## What you should do
An exact repetition of the listing is required.

## Task input
DFT results

r²SCAN+rVV10 run on MnAsSe4 (C2/m) finished: monolayer total magnetic moment = 2.4 μB per formula unit, layer thickness between outermost atomic planes = 2.95 angstrom, layer strain upon isolation from the bulk = -0.5 %, bulk layer spacing d = 5.94 angstrom, shortest interatomic distance between layers = 3.62 angstrom
r²SCAN with HSE06 band edges run on MoO3 (P63/m), Li_{i} (remark: further charges may be stable) finished: ZPL (h⁺ capture at q = 0) = 3.48 eV, Franck-Condon shift d_FC for capture of a hole by a center of charge 0 = 0.84 eV, ⟨ħω⟩ (h⁺ capture, initial q = 0) = 81 meV, lower-bound estimate of the Huang–Rhys parameter S for hole trapping in charge state 0 = 10.3, ΔE_b (classical, nonradiative hole capture, q = 0) = 2.08 eV, peak emission energy E_em for hole capture at charge 0 (if radiative) = 2.64 eV
DFT (r2SCAN) run on (100)-oriented θ-CuAl2 surface (I4/mcm), outermost layer Cu, subsurface Al and, on the other side, outermost layer Al, subsurface Al finished: mean E_surf = 1.52 J m-2, average of the principal surface stresses (mean of both faces, tension positive) = 0.0 N/m
DFT (r2SCAN) run on (001)-oriented MoSi2 surface (Pnma), outermost layer Mo, subsurface Si finished: work function Φ = 3.72 eV; vs observed: MoSi2 (I4/mmm): work function 4.73 eV
DFT (r2SCAN) run on (110)-oriented Sc5ZrZn4 surface (P4/mmm), outermost layer Sc5ZrZn4, subsurface Sc5ZrZn4 finished: E_surf = 1.39 J m-2
DFT (r2SCAN) run on Ti3IrPtIn3 (P-6), (11-20) surface, ending in half a plane of In over IrPt finished: work function Φ = 4.70 eV
r²SCAN+rVV10 run on TaSeS (R3m) finished: net magnetization = 0.24 μB per atom
r²SCAN with HSE06 band edges run on Y3O4Br (Cmcm), V_{Br}, in the growth limit that most favours this defect finished: ΔH_f (E_F = E_VBM + E_g/2) = -0.26 eV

## Finished exercise
DFT results

r²SCAN+rVV10 run on MnAsSe4 (C2/m) finished: monolayer total magnetic moment = 2.4 μB per formula unit, layer thickness between outermost atomic planes = 2.95 angstrom, layer strain upon isolation from the bulk = -0.5 %, bulk layer spacing d = 5.94 angstrom, shortest interatomic distance between layers = 3.62 angstrom
r²SCAN with HSE06 band edges run on MoO3 (P63/m), Li_{i} (remark: further charges may be stable) finished: ZPL (h⁺ capture at q = 0) = 3.48 eV, Franck-Condon shift d_FC for capture of a hole by a center of charge 0 = 0.84 eV, ⟨ħω⟩ (h⁺ capture, initial q = 0) = 81 meV, lower-bound estimate of the Huang–Rhys parameter S for hole trapping in charge state 0 = 10.3, ΔE_b (classical, nonradiative hole capture, q = 0) = 2.08 eV, peak emission energy E_em for hole capture at charge 0 (if radiative) = 2.64 eV
DFT (r2SCAN) run on (100)-oriented θ-CuAl2 surface (I4/mcm), outermost layer Cu, subsurface Al and, on the other side, outermost layer Al, subsurface Al finished: mean E_surf = 1.52 J m-2, average of the principal surface stresses (mean of both faces, tension positive) = 0.0 N/m
DFT (r2SCAN) run on (001)-oriented MoSi2 surface (Pnma), outermost layer Mo, subsurface Si finished: work function Φ = 3.72 eV; vs observed: MoSi2 (I4/mmm): work function 4.73 eV
DFT (r2SCAN) run on (110)-oriented Sc5ZrZn4 surface (P4/mmm), outermost layer Sc5ZrZn4, subsurface Sc5ZrZn4 finished: E_surf = 1.39 J m-2
DFT (r2SCAN) run on Ti3IrPtIn3 (P-6), (11-20) surface, ending in half a plane of In over IrPt finished: work function Φ = 4.70 eV
r²SCAN+rVV10 run on TaSeS (R3m) finished: net magnetization = 0.24 μB per atom
r²SCAN with HSE06 band edges run on Y3O4Br (Cmcm), V_{Br}, in the growth limit that most favours this defect finished: ΔH_f (E_F = E_VBM + E_g/2) = -0.26 eV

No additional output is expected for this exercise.